For the listing below, show each line that includes the string "host".

======

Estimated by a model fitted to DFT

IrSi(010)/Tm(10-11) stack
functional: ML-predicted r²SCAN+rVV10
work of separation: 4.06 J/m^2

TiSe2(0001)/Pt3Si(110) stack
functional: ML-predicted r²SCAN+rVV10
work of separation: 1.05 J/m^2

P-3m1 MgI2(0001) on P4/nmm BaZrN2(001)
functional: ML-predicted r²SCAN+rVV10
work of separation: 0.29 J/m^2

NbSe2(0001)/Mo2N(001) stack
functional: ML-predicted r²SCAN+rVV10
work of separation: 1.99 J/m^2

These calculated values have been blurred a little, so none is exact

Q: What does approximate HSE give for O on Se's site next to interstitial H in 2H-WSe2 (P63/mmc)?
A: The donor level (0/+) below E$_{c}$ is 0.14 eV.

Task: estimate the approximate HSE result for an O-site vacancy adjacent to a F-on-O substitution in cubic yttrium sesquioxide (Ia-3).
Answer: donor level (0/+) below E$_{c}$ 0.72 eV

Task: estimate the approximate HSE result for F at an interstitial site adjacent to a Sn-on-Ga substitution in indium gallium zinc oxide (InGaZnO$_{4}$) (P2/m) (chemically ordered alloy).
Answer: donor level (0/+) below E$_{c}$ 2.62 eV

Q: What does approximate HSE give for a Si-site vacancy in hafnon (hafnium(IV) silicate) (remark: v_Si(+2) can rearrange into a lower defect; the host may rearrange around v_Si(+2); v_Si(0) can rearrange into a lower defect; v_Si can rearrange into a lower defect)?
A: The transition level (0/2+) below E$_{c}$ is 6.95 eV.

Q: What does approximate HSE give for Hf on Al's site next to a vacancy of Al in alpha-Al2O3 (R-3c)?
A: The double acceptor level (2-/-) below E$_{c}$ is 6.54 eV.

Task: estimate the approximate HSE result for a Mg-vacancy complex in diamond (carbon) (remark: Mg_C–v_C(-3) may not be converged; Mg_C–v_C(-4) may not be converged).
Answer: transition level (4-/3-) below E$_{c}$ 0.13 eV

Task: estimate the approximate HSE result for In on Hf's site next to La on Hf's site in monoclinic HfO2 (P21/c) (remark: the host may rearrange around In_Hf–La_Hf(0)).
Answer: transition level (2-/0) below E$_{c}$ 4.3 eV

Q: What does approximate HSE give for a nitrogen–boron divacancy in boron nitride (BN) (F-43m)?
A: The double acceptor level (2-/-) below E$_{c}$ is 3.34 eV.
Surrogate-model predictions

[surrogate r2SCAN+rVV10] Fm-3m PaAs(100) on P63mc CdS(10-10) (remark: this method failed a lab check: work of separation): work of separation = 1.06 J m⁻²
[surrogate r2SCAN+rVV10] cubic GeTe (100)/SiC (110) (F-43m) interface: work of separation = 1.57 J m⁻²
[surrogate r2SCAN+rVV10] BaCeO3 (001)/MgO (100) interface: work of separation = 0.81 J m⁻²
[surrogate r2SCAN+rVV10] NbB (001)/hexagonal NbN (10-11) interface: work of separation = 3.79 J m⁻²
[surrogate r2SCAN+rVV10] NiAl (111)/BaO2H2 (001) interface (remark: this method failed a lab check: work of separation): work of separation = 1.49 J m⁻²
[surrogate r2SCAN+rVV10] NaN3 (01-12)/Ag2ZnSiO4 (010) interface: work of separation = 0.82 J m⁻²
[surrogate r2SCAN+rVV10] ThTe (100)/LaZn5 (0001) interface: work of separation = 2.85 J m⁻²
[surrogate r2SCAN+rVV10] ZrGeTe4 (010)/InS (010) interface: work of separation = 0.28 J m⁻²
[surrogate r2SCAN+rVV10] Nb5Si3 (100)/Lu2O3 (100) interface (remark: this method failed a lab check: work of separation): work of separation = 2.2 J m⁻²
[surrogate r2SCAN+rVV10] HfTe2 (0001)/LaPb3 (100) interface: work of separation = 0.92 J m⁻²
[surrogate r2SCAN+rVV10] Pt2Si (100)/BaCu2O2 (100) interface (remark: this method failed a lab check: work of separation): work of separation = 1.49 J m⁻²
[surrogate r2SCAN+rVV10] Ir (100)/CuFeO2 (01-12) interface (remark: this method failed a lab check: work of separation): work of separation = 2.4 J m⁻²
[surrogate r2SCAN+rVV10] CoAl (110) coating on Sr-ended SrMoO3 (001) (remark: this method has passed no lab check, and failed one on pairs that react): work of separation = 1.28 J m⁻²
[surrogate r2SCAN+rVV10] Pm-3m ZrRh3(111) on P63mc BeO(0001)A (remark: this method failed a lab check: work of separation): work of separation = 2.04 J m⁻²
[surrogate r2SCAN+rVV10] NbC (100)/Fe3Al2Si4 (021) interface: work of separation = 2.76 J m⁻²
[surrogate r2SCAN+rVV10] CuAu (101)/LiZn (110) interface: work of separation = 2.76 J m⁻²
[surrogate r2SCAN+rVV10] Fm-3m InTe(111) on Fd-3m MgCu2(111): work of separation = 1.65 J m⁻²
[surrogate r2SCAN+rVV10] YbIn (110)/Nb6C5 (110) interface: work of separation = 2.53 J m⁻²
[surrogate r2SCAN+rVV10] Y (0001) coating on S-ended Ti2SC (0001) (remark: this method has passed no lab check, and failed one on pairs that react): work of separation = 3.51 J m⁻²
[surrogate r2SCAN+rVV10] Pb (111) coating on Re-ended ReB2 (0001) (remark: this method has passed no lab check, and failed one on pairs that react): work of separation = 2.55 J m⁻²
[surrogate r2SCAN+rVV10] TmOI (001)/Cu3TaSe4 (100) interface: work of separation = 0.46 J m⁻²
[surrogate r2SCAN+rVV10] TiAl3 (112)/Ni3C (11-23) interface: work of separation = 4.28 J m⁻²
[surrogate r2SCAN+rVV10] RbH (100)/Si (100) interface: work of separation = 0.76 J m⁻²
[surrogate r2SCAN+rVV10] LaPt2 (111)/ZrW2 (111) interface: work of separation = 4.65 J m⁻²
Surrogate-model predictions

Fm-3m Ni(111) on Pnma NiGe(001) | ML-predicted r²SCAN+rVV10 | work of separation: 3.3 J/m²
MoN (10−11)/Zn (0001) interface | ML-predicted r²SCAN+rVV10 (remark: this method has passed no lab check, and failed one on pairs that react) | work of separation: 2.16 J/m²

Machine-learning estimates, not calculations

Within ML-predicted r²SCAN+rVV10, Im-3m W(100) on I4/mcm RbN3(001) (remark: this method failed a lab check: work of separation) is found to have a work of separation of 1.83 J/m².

======

→ Result
Q: What does approximate HSE give for a Si-site vacancy in hafnon (hafnium(IV) silicate) (remark: v_Si(+2) can rearrange into a lower defect; the host may rearrange around v_Si(+2); v_Si(0) can rearrange into a lower defect; v_Si can rearrange into a lower defect)?
Task: estimate the approximate HSE result for In on Hf's site next to La on Hf's site in monoclinic HfO2 (P21/c) (remark: the host may rearrange around In_Hf–La_Hf(0)).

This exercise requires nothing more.